» **Work instruction**
Gather all lines in the data that hold the string "fold".

» **Input data**
################
DFT results

Compound, Symmetry, System, Method, Remark, Result
Cs2BiF6, P-3m1, "neutral F interstitial, 27-atom cell", DFT-PBEsol, "doubtful: the average over energy may be far from the value at the Fermi level itself, and can even change the other way", N(E) within ~0.4 eV of EF 0.211 states/eV per atom
TiHf6N7, #148, "neutral H interstitial defect (H_i), 28-atom cell", DFT-r2SCAN, -, N(E) within ~0.4 eV of EF 0.312 states/eV per atom
ZrTi2PdO, I4/mcm, "C substituting for O, 1 in 6", DFT-HSE06, -, N(E) within ~0.4 eV of EF 0.567 states/eV per atom
Fe13Ge3, Pm-3m, "Li substituting for Fe (site 2 of 4), 1 in 26", DFT-r2SCAN, -, N(E) within ~0.4 eV of EF 0.696 states/eV per atom; spin polarisation in the vicinity of the Fermi level -48.33 %; net spin magnetisation per cell 63.34 μ_B; maximum site-projected spin moment 2.871 μ_B
Sn3Ti5, #193, "Si substitutional on Ti (Si_Ti) (8-fold site), 1 in 20", SCAN+rVV10, -, N(E) within ~0.4 eV of EF 0.835 states/eV per atom
Nb4Ta2As3P3, #8, "Ge substitutional on P (Ge_P) (next to 5 Nb and 1 Ta), 1 in 9", DFT-HSE06, -, N(E) within ~0.4 eV of EF 0.171 states/eV per atom
ordered CaGa0.5Al0.5, #63, "Si substitutional on Al (Si_Al), 1 in 8", DFT-HSE06, -, N(E) within ~0.4 eV of EF 0.471 states/eV per atom
AgMoCl6, #148, -, DFT (LDA), -, N(E) within ~0.4 eV of EF 0.573 states/eV per atom; spin polarisation in the vicinity of the Fermi level 49.24 %; maximum site-projected spin moment 0.771 μ_B
PtRh4, #87, -, HSEsol, -, N(E) within ~0.4 eV of EF 1.009 states/eV per atom
Ga4Pt3IrLa2, #21, "In substitutional on Ga (In_Ga) (site 3 of 3), 1 in 12", rMS-RPBEl, -, N(E) within ~0.4 eV of EF 0.563 states/eV per atom
Mg2SrBaSi2, #99, -, rSCAN, -, N(E) within ~0.4 eV of EF 0.100 states/eV per atom
Hf5Si4, P63/mcm, "As substituting for Si (8-fold site), 6.25% As", DFT-HSE06, -, N(E) within ~0.4 eV of EF 0.307 states/eV per atom
Cu3NiTe2Se2, Cmm2, -, DFT-HSE06, "doubtful: the cells may differ in a second way, such as a distortion that only some of them made, so their differences needn't come from the stated change", N(E) within ~0.4 eV of EF 0.383 states/eV per atom; mixing enthalpy with respect to P-43m Cu3NiTe4 and P-43m Cu3NiSe4 -21.98 meV per atom
AlPt2Cr, #123, "Ga substitutional on Al (Ga_Al), 12.5% Ga", DFT-r2SCAN, -, N(E) within ~0.4 eV of EF 0.458 states/eV per atom; spin polarisation in the vicinity of the Fermi level 39.06 %; net spin magnetisation per cell 31.66 μ_B; maximum site-projected spin moment 3.564 μ_B
Cr2MnTeO8, #65, "neutral Te-on-Cr antisite (Te_Cr), 24-atom cell", DFT-HSE06, not the ground state, N(E) within ~0.4 eV of EF 0.036 states/eV per atom; spin polarisation in the vicinity of the Fermi level -39.15 %; net spin magnetisation per cell 12 μ_B; maximum site-projected spin moment 2.481 μ_B
PtRh4Ru5, #6, -, v2-sregTM, -, N(E) within ~0.4 eV of EF 1.186 states/eV per atom
MoW6Nb, #123, "neutral vacant Mo site (Va_Mo), 32-atom cell", DFT-HSE06, -, N(E) within ~0.4 eV of EF 0.406 states/eV per atom
Ba3Sc2BiO9, P-3m1, "Ca substituting for Ba (site 2 of 2), 1 in 6", rev-vdW-DF2, -, N(E) within ~0.4 eV of EF 0.590 states/eV per atom
Al5NiHf, #123, "Sc substitutional on Hf (Sc_Hf), 1 in 4", DFT-PBEsol, -, N(E) within ~0.4 eV of EF 0.366 states/eV per atom
Ni8Pd2Co4FeMn, #69, -, r2SCAN-L, -, N(E) within ~0.4 eV of EF 1.007 states/eV per atom; spin polarisation in the vicinity of the Fermi level -56.46 %; maximum site-projected spin moment 3.212 μ_B
Ga3BN2As2, #8, "neutral vacant As site (Va_As) (next to 2 B and 2 Ga), 32-atom cell", DFT-PBEsol, -, N(E) within ~0.4 eV of EF 0.142 states/eV per atom
Ir3HfCa2, #194, "W substitutional on Hf (W_Hf), 16.7% W", HSE12s, -, N(E) within ~0.4 eV of EF 0.460 states/eV per atom
Fe2LaKO6, #123, "neutral La-on-K antisite (La_K), 40-atom cell", DFT-HSE06, -, N(E) within ~0.4 eV of EF 0.091 states/eV per atom; spin polarisation in the vicinity of the Fermi level 100 %; maximum site-projected spin moment 3.742 μ_B
Sn2Si4CGe5, #146, -, DFT-r2SCAN, -, N(E) within ~0.4 eV of EF 0.101 states/eV per atom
According to r²SCAN, Y/AlP (110) has a specific interfacial energy of -2.38 J/m².
According to r2SCAN+rVV10 with HSE06 band edges, Pm-3n Mo3Ge(100) on R-3c ScBO3(10-14) (remark: this method failed a lab check: a barrier's change between two metals on one substrate) has a Schottky barrier height for electrons of 1.81 eV and a Schottky barrier height for holes of 4.51 eV.
According to r2SCAN+rVV10 with HSE06 band edges, a CuAu3 (110) [Pm-3m]/ZnSe (110) [F-43m] Schottky contact (remark: this method failed a lab check: a barrier's change between two metals on one substrate) has a Schottky barrier height for electrons of 1.08 eV and a Schottky barrier height for holes of 1.26 eV.
According to r2SCAN+rVV10 with HSE06 band edges, a film of AgBr (100) [Fm-3m] on InSe (0001) [R3m], coincidence cell 2 has a barrier height for holes going from AgBr to InSe of 0.181 eV and a barrier height for electrons going from InSe to AgBr of 1.00 eV.
At the r2SCAN+rVV10 with HSE06 band edges level, a film of GeO2 (10-11) [P3121] on MgF2 (100) [P42/mnm] shows a barrier height for holes going from GeO2 to MgF2 of 1.98 eV and a barrier height for electrons going from MgF2 to GeO2 of -2.22 eV.
At the r2SCAN+rVV10 level, P6/mmm YSi2(11-20) on Pca21 ZrO2(110), fit 3 shows a closest atomic contact across the interface of 1.72 Å and an interface dipole of 1.06 eV.
At the r2SCAN+rVV10 level, C2/m CuNbO3(021) on P63mc PbI2(0001) [4H polytype] shows a work of separation (WoS) of 0.256 J/m², a closest atomic contact across the interface of 2.97 Å and an interface dipole of 0.338 eV.
At the r2SCAN+rVV10 level, ZrN (100) [Fm-3m] deposited on HfS2 (0001) [P-3m1] shows a closest atomic contact across the interface of 2.67 Å and an interface dipole of -3.02 eV.
At the HSE06 with r2SCAN's spin-orbit shift level, the 2D heterostructure GaS/BiOI shows a calculated bandgap of BiOI of 2.01 eV and a calculated bandgap of GaS of 3.30 eV.
At the r2SCAN+rVV10 with HSE06 band edges level, a film of BaO2 (001) [I4/mmm] on BaTiO3 (210) [P4mm] shows a barrier height for holes going from BaO2 to BaTiO3 of 0.142 eV and a barrier height for electrons going from BaTiO3 to BaO2 of 0.714 eV.
At the r2SCAN+rVV10 level, P63/mmc Mg(0001) on Pm-3m ThTe(100), fit 4 shows a work of separation (WoS) of 1.95 J/m², a closest atomic contact across the interface of 3.18 Å and a Φ(Mg) − Φ(ThTe) of -0.101 eV.
According to r²SCAN, RhIr (R-3m) has a ΔHf of -0.03 eV atom⁻¹.
According to r2SCAN+rVV10, P31c Si3N4(10-10) on I-42m Zr3GeO8(101) has a work of separation (WoS) of 2.57 J/m², a closest atomic contact across the interface of 1.58 Å and an interface dipole of 0.730 eV.
At the r²SCAN level, a GaN channel with an a-Al0.7Y0.3O1.5 dielectric (remark: a learned potential made the glass) shows an insulator mass density ρ of 3.66 g/cm^3 and a high-frequency dielectric constant of the insulator of 3.00.
At the r²SCAN level, Nb2CP (P63/mmc) shows a r2SCAN work of adhesion to Ru(0001) of 2.20 J/m² and a wetting ratio Wad/2γ with Ru(0001) (r²SCAN) of 0.39.
At the r2SCAN+rVV10 level, Th2N2Te (103) [I4/mmm] deposited on BaTi2O5 (10-1) [C2] shows a work of separation (WoS) of 1.74 J/m², a closest atomic contact across the interface of 1.90 Å and an interface dipole of 0.104 eV.
According to r2SCAN+rVV10 with HSE06 band edges, F-43m YPtSb(110) on Fd-3m Ag2MoO4(110) has a barrier height for holes going from YPtSb to Ag2MoO4 of 1.96 eV and a barrier height for electrons going from Ag2MoO4 to YPtSb of -0.891 eV.
According to r2SCAN+rVV10, Li (100) [Im-3m] deposited on Dy (10-10) [P63/mmc] has a work of separation (WoS) of 1.30 J/m², a closest atomic contact across the interface of 3.10 Å and a Φ(Li) − Φ(Dy) of -0.423 eV.
According to r2SCAN+rVV10 with HSE06 band edges, an InBi (001) [P4/nmm]/Ca3PN (100) [Pm-3m] Schottky contact (remark: this method failed a lab check: a barrier's change between two metals on one substrate) has a Schottky barrier height for electrons of 1.31 eV and a Schottky barrier height for holes of 0.313 eV.
According to r2SCAN+rVV10, F-43m CdSe(111)A on I222 Ag2BaSnSe4(100), fit 2 has a work of separation (WoS) of 0.695 J/m², a closest atomic contact across the interface of 2.48 Å and an interface dipole of 0.00126 eV.
At the r2SCAN+rVV10 with HSE06 band edges level, a film of As2Te3 (100) [C2/m] on ZnPdF6 (0001) [R-3] shows a barrier height for holes going from As2Te3 to ZnPdF6 of 2.64 eV and a barrier height for electrons going from ZnPdF6 to As2Te3 of -0.593 eV.
At the HSE06 with spin–orbit coupling level, ZnS0.1875Se0.5Te0.3125/ZnSe on ZnSe(001) shows a barrier height for electrons going from ZnS0.1875Se0.5Te0.3125 to ZnSe of -0.0724 eV, a barrier height for holes going from ZnS0.1875Se0.5Te0.3125 to ZnSe of 0.442 eV, a calculated bandgap of ZnS0.1875Se0.5Te0.3125 of 1.95 eV and a calculated bandgap of ZnSe of 2.32 eV.
According to r2SCAN+rVV10 with HSE06 band edges, a PdCoO2 (0001) [R-3m]/Si (111) [Fd-3m] Schottky contact (remark: this method failed a lab check: a barrier's change between two metals on one substrate) has a Schottky barrier height for electrons of 0.427 eV and a Schottky barrier height for holes of 0.689 eV.
According to r2SCAN+rVV10, 4H SiC (11-20) deposited on SiO2 (10-10) [P3221] has a work of separation (WoS) of 3.15 J/m², a closest atomic contact across the interface of 1.64 Å and an interface dipole of 0.407 eV.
################
» **Answer space**
Sn3Ti5, #193, "Si substitutional on Ti (Si_Ti) (8-fold site), 1 in 20", SCAN+rVV10, -, N(E) within ~0.4 eV of EF 0.835 states/eV per atom
Hf5Si4, P63/mcm, "As substituting for Si (8-fold site), 6.25% As", DFT-HSE06, -, N(E) within ~0.4 eV of EF 0.307 states/eV per atom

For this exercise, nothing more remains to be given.